Start at the line with "Re(0001) on KMgF3(110)" in the records below, stop at the line with "a-HfO₂ with a", and return every line in that span exactly, the two end lines included.

┌─ DATASET EXTRACT

Surrogate-model predictions for known or invented materials.

crystal  symmetry  system  theory  remark  result
Ca-doped Al at 500 K  -  -  ML-r2SCAN  -  free energy of grain boundary segregation -1.11 eV
IrCaGe  Pnma, orthorhombic  -  ML-r2SCAN  -  shear modulus of elasticity 47.7 GPa
BaNiIrGa  R3m  (11-20) surface  ML-r2SCAN  -  electron work function 3.17 eV
LaSr₃Pr₂  C2/c, monoclinic  -  ML-r2SCAN  -  Drude plasma energy ħΩ_p 1.60 eV
Cr₂ZrSi₆  C222, orthorhombic  -  ML-r2SCAN  -  E_form -0.29 eV atom⁻¹
R-3m NaHoS2(10-14) on R-3c Ba3W2O9(01-12)  -  -  ML-r2SCAN+rVV10 with HSE06 band edges  4f levels left out  ΔEv (NaHoS₂ relative to Ba₃W₂O₉) 2.21 eV
Ti₃MgN₄  P6₃/mmc, hexagonal  (101̄1) facet  ML-r2SCAN  -  surface energy γ 2.12 J m-2
GaSnCo  P4/nmm, tetragonal  (001) facet  ML-r2SCAN  -  electron work function 4.40 eV
Re(0001) on KMgF3(110) (cubic perovskite structure)  -  -  ML-r2SCAN+rVV10  this method failed a lab check  work of separation 0.64 J m-2
a-HfO₂ with a CaAu overlayer  -  -  ML-r2SCAN  a learned potential made the glass; this method failed a lab check  effective workfunction Φ_eff 3.33 eV
Rh₂TcCuCr₂O₁₂  P1̄, triclinic  -  ML-r2SCAN+U  without LO-TO splitting  highest optical phonon frequency at Γ 732 cm⁻¹
Se13H10F3NSi2  P-1  -  ML-HSE06  -  predicted electronic band gap 2.28 eV
Co₄ZrGeO₈  P2₁/c, monoclinic  (010) facet  ML-r2SCAN  -  IP 4.83 eV
NbYO₄  P2/c, monoclinic  neutral Y vacancy defect (Vac_Y), Y-rich  ML-r2SCAN  -  defect formation energy 14.86 eV
K2HgSnTeSeS2  Cc  -  ML-r2SCANh  -  εs 10.8
ordered HgTe₀.₈Se₀.₂  R3m, rhombohedral  -  ML-r2SCAN+rVV10  -  shear modulus of elasticity 12.4 GPa
ZrCuTlTe₃  P2₁/m, monoclinic  migration of the Zr interstitial, ion charge: 2, path: the easiest  ML-r2SCAN on a learned potential's paths  -  diffusion barrier 1.20 eV
ordered PoTe₀.₅S₁.₅  P3̄m1, trigonal  -  ML-r2SCAN+rVV10  -  electron band mass 0.181 m0
amorphous P2Ti2O9 on InSb  -  -  ML-r2SCAN with hybrid band edges  a learned potential made the glass; this method failed a lab check  electron tunneling barrier 2.28 eV
MoSnSrO₆  Pna2₁, orthorhombic  O vacancy defect (Vac_O), Δμ at the growth limit of lowest defect ΔHf  ML-r2SCAN with HSE06 band edges  further charges may be stable  energy of defect formation with the Fermi level at the gap centre -0.83 eV
InTl₂ScGe₂S₈  Pm, monoclinic  -  ML-HSE06  -  E_form -0.78 eV atom⁻¹
GaSbO4  P-1  -  ML-r2SCAN  -  direction-averaged phonon thermal conductivity of the isotopically pure crystal at 300 K from the Boltzmann transport equation with r2SCAN 13.0 W m⁻¹ K⁻¹
YSb₃O₆  Pmn2₁, orthorhombic  (211) facet  ML-r2SCAN  -  IP 5.56 eV
non-crystalline Zr–Hf–B–O–N (21.8 at.% Zr, 10 at.% Hf, 3.9 at.% B, 54 at.% O and 10.3 at.% N)  -  -  ML-r2SCAN+rVV10  a learned potential made the glass  mass density ρm 6.50 g/cm3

Output of a DFT surrogate for materials that may not exist (not first-principles results)

orthorhombic K6SeS2(001) surface [Immm] / ML-DFT (r2SCAN) / surface energy γ: 0.26 J/m²
triclinic C12Bi4N12F31I(101) surface [P1] / ML-r2SCAN+rVV10 / surface energy γ: 0.16 J/m²
tetragonal CaCs2Cl4(101) surface [I4/mmm] / ML-r2SCAN+rVV10 / surface energy γ: 0.28 J/m²
triclinic Sr2Tm2B4O11(010) surface [P-1] / ML-DFT (r2SCAN) / surface energy γ: 0.83 J/m²
orthorhombic TaMgO4(010) surface [Cmm2] / ML-DFT (r2SCAN) / surface energy γ: 0.74 J/m²
cubic InPS(201) surface [P2_13] / ML-DFT (r2SCAN) / surface energy γ: 0.39 J/m²
tetragonal Cu2AsF(110) surface [P4_122] / ML-r2SCAN+rVV10 / surface energy γ: 0.54 J/m²
triclinic V2Ge2S8(SH)2·H2S(110) surface [P-1] / ML-r2SCAN+U+rVV10 / surface energy γ: 0.20 J/m²
tetragonal Al2BeGeAs4(110) surface [I-42m] / ML-r2SCAN+rVV10 / surface energy γ: 1.01 J/m²
monoclinic Sc2CuCsS4(010) surface [P2/m] / ML-r2SCAN+rVV10 / surface energy γ: 0.55 J/m²
orthorhombic Hf3CuYPb(100) surface [Cmcm] / ML-DFT (r2SCAN) / surface energy γ: 1.44 J/m²
RuSn6Al [P4/mmm], (111) surface / ML-DFT (r2SCAN) / surface energy γ: 0.55 J/m²
tetragonal AlIn2AuPd2Ti3Li2(100) surface [I-4m2] / ML-DFT (r2SCAN) / surface energy γ: 1.67 J/m²
tetragonal YAsS4(213) surface [I4_1/acd] / ML-DFT (r2SCAN) / surface energy γ: 0.32 J/m²
rhombohedral Bi2Nb3Ti3(10-14) surface [R32] / ML-DFT (r2SCAN) / surface energy γ: 1.52 J/m²
monoclinic HfPo3(001) surface [P2_1/m] / ML-r2SCAN+rVV10 / surface energy γ: 0.20 J/m²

ML estimates for known or invented materials:

| crystal | space group | functional | electronic contribution to the dielectric constant |
|---|---|---|---|
| orthorhombic cesium gold oxide (Cs4AuO5) | Imm2 | ML-hybrid DFT (HSE06) | 3.29 |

Neural-network predictions for materials that may not exist

With ML-r2SCAN+rVV10, we obtain for amorphous B53Fe26Ba21 oxide (remark: a learned potential made the glass) a density ρ of 3.9 g/cc.
Calculations on Ag(111) on Ca-ended CaTiO3(010) (orthorhombic perovskite structure) with ML-r2SCAN+rVV10 (remark: this method failed a lab check) yield an ideal work of separation of 0.7 J/m².
With ML-r²SCAN, we obtain for YLaSeO6 (P1) an elastic shear modulus of 50 GPa.
Calculations on amorphous Si31Mg30Al28B11 oxide with ML-r2SCAN+rVV10 (remark: a learned potential made the glass) yield a Young's modulus (Y) of 95 GPa.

Estimates from a network trained on simulations for known or invented materials (not calculations).

## trigonal F9I3K3Ni2Rb (#143)
ML-r²SCAN results
lead of parallel spins over the best other order: -5 meV per magnetic atom

## trigonal F9HgMn (#147)
ML-r2SCAN+rVV10 results
lead of parallel spins over the best other order: 0 meV per magnetic atom

## orthorhombic Pt5V (#65)
ML-r2SCAN+rVV10 results
lead of parallel spins over the best other order: -1 meV per magnetic atom

## Hf3Ni2Bi3F24 (P21)
ML-r²SCAN results
lead of parallel spins over the best other order: -2 meV per magnetic atom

* In14H30La4O10 (P-1, #2): ML-r2SCAN+rVV10 cell volume per atom 13.8 Å3/atom
* Ni2Pd3Zn (Cmmm, #65): ML-r²SCAN cell volume per atom 13.3 Å3/atom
| compound | space group | system | method | remark | result |
|---|---|---|---|---|---|
| K<sub>2</sub>Se<sub>3</sub>(110)/cubic CdS(110) heterostructure | - | - | ML-r2SCAN+rVV10 with HSE06 band edges | - | valence-band offset (film minus the substrate) 0.81 eV |
| bilayer Hf5P2S4 | - | - | ML-r2SCAN+rVV10 | this method failed a lab check | work of separation 0.386 J/m2 |
| cation-ordered rock salt NbLi<sub>3</sub>O<sub>4</sub> | - | Ni incorporated on the Li sublattice (NiLi) | ML-hybrid DFT (HSE06) | further charges may be stable | (1−/0) charge transition level above the VBM 4.86 eV |
| Ta(110)–aluminium diboride-type YB<sub>2</sub>(10−11) interface | - | - | ML-r2SCAN+rVV10 | this method failed a lab check | work of separation 3.56 J/m2 |
| Rh | #223 | Ni in dilute solid solution | ML-DFT (r2SCAN) | - | heat of solution with respect to the pure elemental solute 0.14 eV |
| molybdenum nitride Mo<sub>3</sub>N<sub>4</sub> | #164 | (01-11)-oriented surface | ML-DFT (r2SCAN) | - | E<sub>vac</sub> − E<sub>F</sub> 4.50 eV |
| Y4BiSe2 | Cmcm | - | ML-DFT (r2SCAN) | - | predicted energy band gap 0.00 eV |
| La2NbN3 | C2/c | Nb and La on each other's sites, charge: 0 | ML-DFT (r2SCAN) | - | formation energy of a close antisite pair 3.66 eV |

ML-r2SCAN+rVV10 gives Rh(001)/B-ended VB₂(0001) (aluminium diboride type) (remark: this method failed a lab check) a work of separation of 5.20 J/m².
ML-r2SCAN+rVV10 gives RuAl(110)/GaPO₄(01−12) (berlinite type) (remark: this method failed a lab check) a work of separation of 1.22 J/m².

└─

* SOLVED EXERCISE:
Re(0001) on KMgF3(110) (cubic perovskite structure)  -  -  ML-r2SCAN+rVV10  this method failed a lab check  work of separation 0.64 J m-2
a-HfO₂ with a CaAu overlayer  -  -  ML-r2SCAN  a learned potential made the glass; this method failed a lab check  effective workfunction Φ_eff 3.33 eV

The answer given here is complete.